_TASK BRIEF_
Transcribe the data below verbatim from the line with "tetragonal TaWCo6 [P4/mmm, no." to the line with "orthorhombic Cu3NbSe2S2 [Cmm2, no.". Include both of those lines.

★ ★ ★ ★ ★ ★ ★

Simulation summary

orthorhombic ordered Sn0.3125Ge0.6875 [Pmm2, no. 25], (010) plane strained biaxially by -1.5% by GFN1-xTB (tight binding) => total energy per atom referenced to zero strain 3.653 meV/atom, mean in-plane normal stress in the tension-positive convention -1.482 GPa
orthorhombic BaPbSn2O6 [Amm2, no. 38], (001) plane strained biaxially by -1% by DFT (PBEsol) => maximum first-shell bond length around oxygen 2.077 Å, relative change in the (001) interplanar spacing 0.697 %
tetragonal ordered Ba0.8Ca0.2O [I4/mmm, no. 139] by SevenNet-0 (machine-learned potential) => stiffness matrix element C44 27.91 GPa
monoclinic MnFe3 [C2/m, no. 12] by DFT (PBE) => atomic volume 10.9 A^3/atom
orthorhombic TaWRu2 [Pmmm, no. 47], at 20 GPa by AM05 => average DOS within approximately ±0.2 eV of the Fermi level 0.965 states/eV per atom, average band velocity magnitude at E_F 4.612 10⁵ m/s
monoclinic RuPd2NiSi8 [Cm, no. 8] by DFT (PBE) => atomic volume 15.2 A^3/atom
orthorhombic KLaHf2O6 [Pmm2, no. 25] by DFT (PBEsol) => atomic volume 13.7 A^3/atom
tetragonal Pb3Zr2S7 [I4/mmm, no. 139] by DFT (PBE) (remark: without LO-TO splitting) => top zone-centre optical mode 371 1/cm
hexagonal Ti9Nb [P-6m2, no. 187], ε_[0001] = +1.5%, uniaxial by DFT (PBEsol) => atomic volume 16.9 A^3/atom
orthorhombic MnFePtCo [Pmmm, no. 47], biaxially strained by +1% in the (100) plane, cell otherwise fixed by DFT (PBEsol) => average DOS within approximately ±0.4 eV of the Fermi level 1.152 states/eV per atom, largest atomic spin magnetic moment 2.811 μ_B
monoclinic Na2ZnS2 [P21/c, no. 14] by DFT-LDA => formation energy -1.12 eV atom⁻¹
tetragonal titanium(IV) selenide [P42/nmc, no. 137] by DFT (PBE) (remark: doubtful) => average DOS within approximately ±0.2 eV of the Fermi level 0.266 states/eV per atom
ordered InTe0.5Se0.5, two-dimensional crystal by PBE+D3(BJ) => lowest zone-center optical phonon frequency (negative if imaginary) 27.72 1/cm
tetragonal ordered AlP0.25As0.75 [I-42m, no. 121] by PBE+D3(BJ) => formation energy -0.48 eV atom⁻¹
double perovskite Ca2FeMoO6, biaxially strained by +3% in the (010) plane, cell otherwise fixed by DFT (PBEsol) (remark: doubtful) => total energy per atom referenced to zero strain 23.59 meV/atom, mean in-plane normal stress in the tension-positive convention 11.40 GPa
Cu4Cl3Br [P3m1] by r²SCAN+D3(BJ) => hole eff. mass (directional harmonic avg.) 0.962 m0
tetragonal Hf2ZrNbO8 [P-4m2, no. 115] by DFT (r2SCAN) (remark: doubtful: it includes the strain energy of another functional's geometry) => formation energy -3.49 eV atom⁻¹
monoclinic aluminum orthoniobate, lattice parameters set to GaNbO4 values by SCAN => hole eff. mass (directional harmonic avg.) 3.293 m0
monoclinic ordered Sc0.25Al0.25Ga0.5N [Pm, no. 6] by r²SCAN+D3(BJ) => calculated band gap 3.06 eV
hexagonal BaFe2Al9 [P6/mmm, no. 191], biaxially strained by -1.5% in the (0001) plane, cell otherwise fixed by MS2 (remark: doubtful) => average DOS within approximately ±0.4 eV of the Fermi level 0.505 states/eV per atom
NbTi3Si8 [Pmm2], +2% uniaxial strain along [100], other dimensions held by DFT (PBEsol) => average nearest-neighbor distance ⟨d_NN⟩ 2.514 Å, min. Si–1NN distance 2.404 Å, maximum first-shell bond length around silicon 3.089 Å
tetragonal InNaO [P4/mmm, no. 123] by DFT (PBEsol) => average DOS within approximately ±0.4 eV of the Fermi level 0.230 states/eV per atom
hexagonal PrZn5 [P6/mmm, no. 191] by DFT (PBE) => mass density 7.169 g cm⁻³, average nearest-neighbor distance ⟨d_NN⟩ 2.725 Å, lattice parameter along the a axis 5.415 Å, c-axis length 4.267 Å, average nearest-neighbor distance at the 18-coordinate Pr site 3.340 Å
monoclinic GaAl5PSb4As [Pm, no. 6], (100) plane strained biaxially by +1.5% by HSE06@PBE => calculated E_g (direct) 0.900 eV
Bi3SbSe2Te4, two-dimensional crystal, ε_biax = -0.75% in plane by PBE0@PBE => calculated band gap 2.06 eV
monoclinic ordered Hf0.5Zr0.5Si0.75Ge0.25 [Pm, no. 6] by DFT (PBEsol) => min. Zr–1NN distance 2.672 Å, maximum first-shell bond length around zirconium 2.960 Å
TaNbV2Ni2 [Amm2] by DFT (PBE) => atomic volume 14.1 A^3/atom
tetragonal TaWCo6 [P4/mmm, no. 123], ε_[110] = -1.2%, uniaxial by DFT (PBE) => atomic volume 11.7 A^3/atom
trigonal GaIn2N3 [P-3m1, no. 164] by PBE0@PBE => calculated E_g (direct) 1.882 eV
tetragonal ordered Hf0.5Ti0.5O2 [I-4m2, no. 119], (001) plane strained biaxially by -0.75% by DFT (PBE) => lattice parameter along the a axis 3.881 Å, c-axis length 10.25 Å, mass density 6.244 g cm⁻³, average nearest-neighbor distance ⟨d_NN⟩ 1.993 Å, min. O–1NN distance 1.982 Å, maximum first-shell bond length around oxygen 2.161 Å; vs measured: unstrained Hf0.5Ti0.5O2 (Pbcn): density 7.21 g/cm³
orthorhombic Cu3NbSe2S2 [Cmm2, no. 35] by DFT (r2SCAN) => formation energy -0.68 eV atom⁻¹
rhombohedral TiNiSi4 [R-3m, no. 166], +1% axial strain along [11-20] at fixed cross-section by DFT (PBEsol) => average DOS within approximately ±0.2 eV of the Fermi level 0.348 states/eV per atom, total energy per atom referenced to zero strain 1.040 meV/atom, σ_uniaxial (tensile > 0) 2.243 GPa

★ ★ ★ ★ ★ ★ ★

_RESULT OF THIS EXERCISE_
tetragonal TaWCo6 [P4/mmm, no. 123], ε_[110] = -1.2%, uniaxial by DFT (PBE) => atomic volume 11.7 A^3/atom
trigonal GaIn2N3 [P-3m1, no. 164] by PBE0@PBE => calculated E_g (direct) 1.882 eV
tetragonal ordered Hf0.5Ti0.5O2 [I-4m2, no. 119], (001) plane strained biaxially by -0.75% by DFT (PBE) => lattice parameter along the a axis 3.881 Å, c-axis length 10.25 Å, mass density 6.244 g cm⁻³, average nearest-neighbor distance ⟨d_NN⟩ 1.993 Å, min. O–1NN distance 1.982 Å, maximum first-shell bond length around oxygen 2.161 Å; vs measured: unstrained Hf0.5Ti0.5O2 (Pbcn): density 7.21 g/cm³
orthorhombic Cu3NbSe2S2 [Cmm2, no. 35] by DFT (r2SCAN) => formation energy -0.68 eV atom⁻¹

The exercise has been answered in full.